#### REQUIRED WORK:
Each line in the entries below that holds the word "potential" belongs in the answer.

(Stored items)
{"compound": "ordered Sc0.75In0.25N", "space_group": "Pm-3m, no. 221", "system": "at p = 7.5 GPa", "method": "r²SCAN", "cell parameter a [Å]": 4.502, "volumetric mass density [g/cm³]": 5.564, "avg. NN distance rNN [Å]": 2.251, "shortest Sc–X distance (X in the first shell) [Å]": 2.251, "distance from scandium to the furthest atom in its first coordination sphere [Å]": 2.251, "relative change in volume ΔV/V0 [%]": -3.371}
Calculated properties

Calculations on monoclinic Cu₂MgCl₆ in C2/m with rVV10 yield a lowest optical phonon at the zone centre (negative if imaginary) of -125.8 cm⁻¹.
Calculations on L12 Pd₃Ti (-2.4% (111) biaxial strain) with DFT-LDA yield a lowest optical phonon at the zone centre (negative if imaginary) of 144.8 cm⁻¹.
With DFT-LDA, we obtain for tetragonal SnZn₂Ir₄Fe in P4/mmm a lowest optical phonon at the zone centre (negative if imaginary) of 73.61 cm⁻¹.
With GGA-PBEsol, we obtain for rhombohedral UB₂C in R3̄m a lowest optical phonon at the zone centre (negative if imaginary) of 97.78 cm⁻¹.
Calculations on K2FeSe2O6 in R-3m with r²SCAN yield a lowest optical phonon at the zone centre (negative if imaginary) of -598.8 cm⁻¹.
With SevenNet-l3i5 (machine-learned potential), we obtain for ScBiTe3 in P-1 a lowest optical phonon at the zone centre (negative if imaginary) of 28.44 cm⁻¹.
Calculations on tetragonal PtCo₂Mo in P4/mmm with SevenNet-0 (machine-learned potential) yield a lowest optical phonon at the zone centre (negative if imaginary) of 42.16 cm⁻¹.
Calculations on SrFe2ZrO6 in P4/mmm with rigid-ion Morse (force field) yield a lowest optical phonon at the zone centre (negative if imaginary) of -183.4 cm⁻¹.
With PET-OMat-S (machine-learned potential), we obtain for tetragonal Ni₂ZrGe₃ in I4/mmm a lowest optical phonon at the zone centre (negative if imaginary) of 58.24 cm⁻¹.
With PET-OMat-S (machine-learned potential), we obtain for Co2TiSi2 in I4/mmm a lowest optical phonon at the zone centre (negative if imaginary) of 156.1 cm⁻¹.
With GGA-PBEsol, we obtain for NbAlN in P4/nmm a lowest optical phonon at the zone centre (negative if imaginary) of 132.1 cm⁻¹.
With MACE-MPA-0 (machine-learned potential), we obtain for LaAgS in P4/nmm a lowest optical phonon at the zone centre (negative if imaginary) of 10.42 cm⁻¹.
With MACE-MPA-0 (machine-learned potential), we obtain for monoclinic Ni₂Co₃Si₅ in C2/m a lowest optical phonon at the zone centre (negative if imaginary) of 76.03 cm⁻¹.
Calculations on orthorhombic ordered In₀.₇₅Ga₀.₂₅P₀.₇₅Sb₀.₂₅ in Amm2 with MACE-MPA-0 (machine-learned potential) yield a lowest optical phonon at the zone centre (negative if imaginary) of 49.14 cm⁻¹.
Calculations on rhombohedral Pb₅Au₂ in R3̄m with GGA-PBEsol yield a lowest optical phonon at the zone centre (negative if imaginary) of 29.04 cm⁻¹.
With SevenNet-l3i5 (machine-learned potential), we obtain for cubic Fe₇Ge in Fm3̄m a lowest optical phonon at the zone centre (negative if imaginary) of 85.33 cm⁻¹.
Computed values

r²SCAN+rVV10 gives rock-salt-structured MgO with Mg-site Be substitution (1 in 16 f.u.) ((111) epi layer, fully strained to TiN, sp. gr. C1m1) (remark: not checked against measurements) an effective coordination number (ECN) of beryllium of 3, a maximum beryllium offset with respect to its site in the ideal structure of 0.65 Å and a maximum oxygen offset with respect to its site in the ideal structure of 0.15 Å.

#### RESULT OF THIS TASK:
With SevenNet-l3i5 (machine-learned potential), we obtain for ScBiTe3 in P-1 a lowest optical phonon at the zone centre (negative if imaginary) of 28.44 cm⁻¹.
Calculations on tetragonal PtCo₂Mo in P4/mmm with SevenNet-0 (machine-learned potential) yield a lowest optical phonon at the zone centre (negative if imaginary) of 42.16 cm⁻¹.
With PET-OMat-S (machine-learned potential), we obtain for tetragonal Ni₂ZrGe₃ in I4/mmm a lowest optical phonon at the zone centre (negative if imaginary) of 58.24 cm⁻¹.
With PET-OMat-S (machine-learned potential), we obtain for Co2TiSi2 in I4/mmm a lowest optical phonon at the zone centre (negative if imaginary) of 156.1 cm⁻¹.
With MACE-MPA-0 (machine-learned potential), we obtain for LaAgS in P4/nmm a lowest optical phonon at the zone centre (negative if imaginary) of 10.42 cm⁻¹.
With MACE-MPA-0 (machine-learned potential), we obtain for monoclinic Ni₂Co₃Si₅ in C2/m a lowest optical phonon at the zone centre (negative if imaginary) of 76.03 cm⁻¹.
Calculations on orthorhombic ordered In₀.₇₅Ga₀.₂₅P₀.₇₅Sb₀.₂₅ in Amm2 with MACE-MPA-0 (machine-learned potential) yield a lowest optical phonon at the zone centre (negative if imaginary) of 49.14 cm⁻¹.
With SevenNet-l3i5 (machine-learned potential), we obtain for cubic Fe₇Ge in Fm3̄m a lowest optical phonon at the zone centre (negative if imaginary) of 85.33 cm⁻¹.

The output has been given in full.